### [WHAT YOU HAVE TO DO]
Please return each record below exactly, with nothing left out.

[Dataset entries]
------------------------------------------------------------

Compound  Symmetry  Case  Functional  Remark  Result
hexagonal Au₃CuDy₂In₂Ir₂  P6̄2m  neutral Dy-site vacancy, μ_Dy at the Dy-rich limit  ML-r2SCAN meta-GGA  -  formation energy 4.29 eV
orthorhombic Co₄Fe₃GaNiPt₃  Pmmm  -  ML-r2SCAN meta-GGA  -  shear modulus 85 GPa
trigonal C₃Cu₅N  P3m1  (0001) surface plane  ML-r2SCAN+rVV10  -  surface energy 0.95 J/m²
orthorhombic Al₄O₇Sn  Pmn2₁  (210) surface plane, from the bulk band edges  ML-r2SCAN meta-GGA  -  ionization energy 7.05 eV
AcZrO2N  Pnma  As on Ac's site  an ML model of the study of a defect (r2SCAN+rVV10, against HSE06's band edges)  further charges may be stable  defect's formation energy in mid-gap, under the growth that favours it 3.06 eV
monoclinic AsInSe₄Tl₂  P2/m  -  ML-r2SCAN meta-GGA  -  electronic permittivity 15.0
rhombohedral O₁₄SnTi₃Y₄  R3̄m  -  ML-r2SCAN meta-GGA  -  electron effective mass 1.96 electron masses
ErAu2 on Ge(111)  -  -  ML-r2SCAN with HSE06 band edges  this method failed a lab check; 4f levels left out  electron barrier 0.40 eV
monoclinic Cu₂NaO₆Rb₉  C2/c  -  ML-HSE06+D3  -  estimated band gap 2.49 eV
Ni2In-type barium hydride  -  -  ML-r2SCAN meta-GGA  -  formation energy -0.58 eV per atom
trigonal N₄ThTi₂Y₂  P3₁21  -  ML-r2SCAN+rVV10  -  shear modulus 96 GPa
ZrCu2In  P4/mmm  -  ML-r2SCAN meta-GGA  -  shear modulus 54 GPa
Sr8RhZn2  C2/m  -  ML-HSE06 hybrid DFT  -  estimated band gap 0.00 eV
orthorhombic Bi₃Ca₂F₂₀K₃Sr₂  Cmmm  (110) surface plane  ML-r2SCAN meta-GGA  -  ionization energy 6.86 eV
amorphous Hf57K27Ti16 oxide  -  -  ML-r2SCAN+rVV10  a learned potential made the glass  formation energy -3.43 eV/atom
KTaO3/Ba0.5Sr0.5Sn0.25Ti0.75O3 on Ba0.5Sr0.5TiO3(001)  -  -  an ML model of a dielectric-dependent hybrid + SOC  this method failed a lab check  hole barrier from the first layer into the second -0.23 eV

RaGa2P2 [P63/mmc] was studied in ML-r2SCAN, where its ε_s equals 18.6. Within ML-r2SCAN+U and HSE06, SbNi2FeO6 [R3] is found to have an ε_s of 12.6. Within ML-PBE0, NbTaHf2Ac2O12 [P2] is found to have an ε_s of 21.5. K2MgZnF6 [Fm-3m] was studied in ML-r2SCANh, where its ε_s equals 7.0.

------------------------------------------------------------

### [RESPONSE FOR THIS EXERCISE]
Compound  Symmetry  Case  Functional  Remark  Result
hexagonal Au₃CuDy₂In₂Ir₂  P6̄2m  neutral Dy-site vacancy, μ_Dy at the Dy-rich limit  ML-r2SCAN meta-GGA  -  formation energy 4.29 eV
orthorhombic Co₄Fe₃GaNiPt₃  Pmmm  -  ML-r2SCAN meta-GGA  -  shear modulus 85 GPa
trigonal C₃Cu₅N  P3m1  (0001) surface plane  ML-r2SCAN+rVV10  -  surface energy 0.95 J/m²
orthorhombic Al₄O₇Sn  Pmn2₁  (210) surface plane, from the bulk band edges  ML-r2SCAN meta-GGA  -  ionization energy 7.05 eV
AcZrO2N  Pnma  As on Ac's site  an ML model of the study of a defect (r2SCAN+rVV10, against HSE06's band edges)  further charges may be stable  defect's formation energy in mid-gap, under the growth that favours it 3.06 eV
monoclinic AsInSe₄Tl₂  P2/m  -  ML-r2SCAN meta-GGA  -  electronic permittivity 15.0
rhombohedral O₁₄SnTi₃Y₄  R3̄m  -  ML-r2SCAN meta-GGA  -  electron effective mass 1.96 electron masses
ErAu2 on Ge(111)  -  -  ML-r2SCAN with HSE06 band edges  this method failed a lab check; 4f levels left out  electron barrier 0.40 eV
monoclinic Cu₂NaO₆Rb₉  C2/c  -  ML-HSE06+D3  -  estimated band gap 2.49 eV
Ni2In-type barium hydride  -  -  ML-r2SCAN meta-GGA  -  formation energy -0.58 eV per atom
trigonal N₄ThTi₂Y₂  P3₁21  -  ML-r2SCAN+rVV10  -  shear modulus 96 GPa
ZrCu2In  P4/mmm  -  ML-r2SCAN meta-GGA  -  shear modulus 54 GPa
Sr8RhZn2  C2/m  -  ML-HSE06 hybrid DFT  -  estimated band gap 0.00 eV
orthorhombic Bi₃Ca₂F₂₀K₃Sr₂  Cmmm  (110) surface plane  ML-r2SCAN meta-GGA  -  ionization energy 6.86 eV
amorphous Hf57K27Ti16 oxide  -  -  ML-r2SCAN+rVV10  a learned potential made the glass  formation energy -3.43 eV/atom
KTaO3/Ba0.5Sr0.5Sn0.25Ti0.75O3 on Ba0.5Sr0.5TiO3(001)  -  -  an ML model of a dielectric-dependent hybrid + SOC  this method failed a lab check  hole barrier from the first layer into the second -0.23 eV

RaGa2P2 [P63/mmc] was studied in ML-r2SCAN, where its ε_s equals 18.6. Within ML-r2SCAN+U and HSE06, SbNi2FeO6 [R3] is found to have an ε_s of 12.6. Within ML-PBE0, NbTaHf2Ac2O12 [P2] is found to have an ε_s of 21.5. K2MgZnF6 [Fm-3m] was studied in ML-r2SCANh, where its ε_s equals 7.0.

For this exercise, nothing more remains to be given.